Make a tally of the lines in the records that include the string "have", and give only that number.

§ DATA FOR REVIEW

------------------------------------------------------------------------

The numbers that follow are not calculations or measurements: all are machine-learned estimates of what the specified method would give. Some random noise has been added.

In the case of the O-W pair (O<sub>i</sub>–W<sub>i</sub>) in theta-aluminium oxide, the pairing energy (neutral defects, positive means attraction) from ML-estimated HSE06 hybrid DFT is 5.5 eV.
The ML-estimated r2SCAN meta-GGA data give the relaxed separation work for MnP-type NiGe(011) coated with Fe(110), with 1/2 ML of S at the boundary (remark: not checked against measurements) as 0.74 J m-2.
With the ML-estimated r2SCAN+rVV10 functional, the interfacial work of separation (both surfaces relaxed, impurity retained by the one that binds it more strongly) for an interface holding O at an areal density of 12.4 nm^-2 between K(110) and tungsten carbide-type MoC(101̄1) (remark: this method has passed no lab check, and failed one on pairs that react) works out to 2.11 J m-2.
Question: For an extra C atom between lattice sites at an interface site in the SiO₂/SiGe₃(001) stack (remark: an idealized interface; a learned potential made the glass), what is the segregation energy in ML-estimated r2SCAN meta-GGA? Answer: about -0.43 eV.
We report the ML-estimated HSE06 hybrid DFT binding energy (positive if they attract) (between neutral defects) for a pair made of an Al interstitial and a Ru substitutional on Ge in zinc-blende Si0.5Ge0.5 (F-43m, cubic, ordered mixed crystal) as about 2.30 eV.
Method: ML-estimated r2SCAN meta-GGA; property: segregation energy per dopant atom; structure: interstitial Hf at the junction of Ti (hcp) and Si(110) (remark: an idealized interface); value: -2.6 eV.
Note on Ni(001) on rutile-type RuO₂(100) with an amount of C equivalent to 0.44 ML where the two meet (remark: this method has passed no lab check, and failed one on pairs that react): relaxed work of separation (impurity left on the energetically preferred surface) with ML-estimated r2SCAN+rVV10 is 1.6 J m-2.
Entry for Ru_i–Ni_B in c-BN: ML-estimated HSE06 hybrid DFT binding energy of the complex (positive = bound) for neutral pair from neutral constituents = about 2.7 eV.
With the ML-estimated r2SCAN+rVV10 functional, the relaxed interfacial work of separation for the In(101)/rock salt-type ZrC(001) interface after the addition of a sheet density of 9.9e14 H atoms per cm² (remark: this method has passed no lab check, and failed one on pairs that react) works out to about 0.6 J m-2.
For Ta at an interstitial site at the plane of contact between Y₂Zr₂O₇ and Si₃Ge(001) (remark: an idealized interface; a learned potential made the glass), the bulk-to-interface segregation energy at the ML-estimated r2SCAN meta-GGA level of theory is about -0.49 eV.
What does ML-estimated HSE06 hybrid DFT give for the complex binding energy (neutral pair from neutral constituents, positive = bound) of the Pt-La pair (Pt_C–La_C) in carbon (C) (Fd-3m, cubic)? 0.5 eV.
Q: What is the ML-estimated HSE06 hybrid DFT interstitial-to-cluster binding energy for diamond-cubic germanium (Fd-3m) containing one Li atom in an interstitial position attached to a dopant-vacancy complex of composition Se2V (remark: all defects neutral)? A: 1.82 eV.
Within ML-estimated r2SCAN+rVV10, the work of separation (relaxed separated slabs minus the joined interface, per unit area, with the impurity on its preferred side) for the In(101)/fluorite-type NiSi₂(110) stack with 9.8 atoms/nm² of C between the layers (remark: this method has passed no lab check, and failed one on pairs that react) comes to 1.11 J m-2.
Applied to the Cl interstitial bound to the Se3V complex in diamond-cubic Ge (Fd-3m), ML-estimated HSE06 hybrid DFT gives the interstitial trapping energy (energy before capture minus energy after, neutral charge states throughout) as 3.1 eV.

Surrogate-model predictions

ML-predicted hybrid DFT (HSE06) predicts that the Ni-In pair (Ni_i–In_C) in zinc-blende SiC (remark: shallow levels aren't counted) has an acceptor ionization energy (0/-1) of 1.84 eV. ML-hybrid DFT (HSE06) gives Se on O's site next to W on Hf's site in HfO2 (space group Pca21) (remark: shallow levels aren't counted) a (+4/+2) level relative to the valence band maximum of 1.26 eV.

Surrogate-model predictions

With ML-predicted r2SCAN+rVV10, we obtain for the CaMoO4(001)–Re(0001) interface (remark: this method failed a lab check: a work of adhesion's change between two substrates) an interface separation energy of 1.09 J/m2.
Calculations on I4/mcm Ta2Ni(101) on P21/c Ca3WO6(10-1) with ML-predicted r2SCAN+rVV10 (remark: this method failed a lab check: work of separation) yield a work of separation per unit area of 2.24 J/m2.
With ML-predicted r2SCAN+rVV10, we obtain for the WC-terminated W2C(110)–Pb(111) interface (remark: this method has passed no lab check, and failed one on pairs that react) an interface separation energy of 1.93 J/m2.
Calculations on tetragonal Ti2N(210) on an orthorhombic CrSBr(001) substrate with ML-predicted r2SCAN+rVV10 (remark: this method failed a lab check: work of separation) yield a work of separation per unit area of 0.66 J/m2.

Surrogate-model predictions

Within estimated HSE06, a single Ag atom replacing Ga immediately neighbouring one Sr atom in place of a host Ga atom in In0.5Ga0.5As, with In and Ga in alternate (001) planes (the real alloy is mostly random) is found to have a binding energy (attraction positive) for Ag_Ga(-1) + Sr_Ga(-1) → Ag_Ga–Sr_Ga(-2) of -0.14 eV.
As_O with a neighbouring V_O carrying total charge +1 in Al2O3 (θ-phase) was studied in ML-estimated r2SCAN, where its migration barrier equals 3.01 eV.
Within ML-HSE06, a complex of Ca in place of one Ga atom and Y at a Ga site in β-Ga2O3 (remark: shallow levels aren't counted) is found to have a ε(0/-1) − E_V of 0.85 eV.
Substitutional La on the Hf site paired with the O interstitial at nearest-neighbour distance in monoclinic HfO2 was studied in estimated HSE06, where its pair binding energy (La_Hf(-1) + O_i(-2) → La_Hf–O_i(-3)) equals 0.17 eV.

------------------------------------------------------------------------

§ SOLVED EXERCISE
2